- _About this task_
Print the listing once more, exactly as written.

(The records)

According to ML-DFT (r2SCAN), Ta4Co15Sb [P3m1, trigonal] has a formation energy from the elements of -0.05 eV atom⁻¹.
According to ML-r2SCAN+rVV10, YCdAsSe [P-3, trigonal] has a formation energy from the elements of -1.26 eV atom⁻¹.
At the ML-r2SCAN+rVV10 level, Rb2CeMgZn2Cl12 [C2/c, monoclinic] shows a formation energy from the elements of -2.01 eV atom⁻¹.
According to ML-DFT (r2SCAN), YNi2Au3 [Pc] has a formation energy from the elements of -0.40 eV atom⁻¹.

Estimates, from a fitted model

# ML-estimated melting point [K]; ML-estimated bulk modulus [GPa]; ML-estimated volume per atom [Å^3]; ML-estimated formation enthalpy [eV/at.]
FeRu2 2000 260 13.12 0.06
Sn3Sb 530 47.6 28.0 -0.07
TlBClF9 320 12.2 15.02 -1.74
CdGeN2 1600 164 13.06 -0.13
SMn2 1400 86 13.95 -0.52
Ba4PtAs2Cl6O8 1200 37.1 20.9 -2.21
CuPd3As2 1000 135 15.02 -0.36
K3RbBa3HgF12 1000 41.1 19.51 -3.27
SiGeS3 880 20.0 23.2 -0.60
Al6Fe3PdSe2S12 1400 50 20.4 -1.03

(End The records)

- _Response_
According to ML-DFT (r2SCAN), Ta4Co15Sb [P3m1, trigonal] has a formation energy from the elements of -0.05 eV atom⁻¹.
According to ML-r2SCAN+rVV10, YCdAsSe [P-3, trigonal] has a formation energy from the elements of -1.26 eV atom⁻¹.
At the ML-r2SCAN+rVV10 level, Rb2CeMgZn2Cl12 [C2/c, monoclinic] shows a formation energy from the elements of -2.01 eV atom⁻¹.
According to ML-DFT (r2SCAN), YNi2Au3 [Pc] has a formation energy from the elements of -0.40 eV atom⁻¹.

Estimates, from a fitted model

# ML-estimated melting point [K]; ML-estimated bulk modulus [GPa]; ML-estimated volume per atom [Å^3]; ML-estimated formation enthalpy [eV/at.]
FeRu2 2000 260 13.12 0.06
Sn3Sb 530 47.6 28.0 -0.07
TlBClF9 320 12.2 15.02 -1.74
CdGeN2 1600 164 13.06 -0.13
SMn2 1400 86 13.95 -0.52
Ba4PtAs2Cl6O8 1200 37.1 20.9 -2.21
CuPd3As2 1000 135 15.02 -0.36
K3RbBa3HgF12 1000 41.1 19.51 -3.27
SiGeS3 880 20.0 23.2 -0.60
Al6Fe3PdSe2S12 1400 50 20.4 -1.03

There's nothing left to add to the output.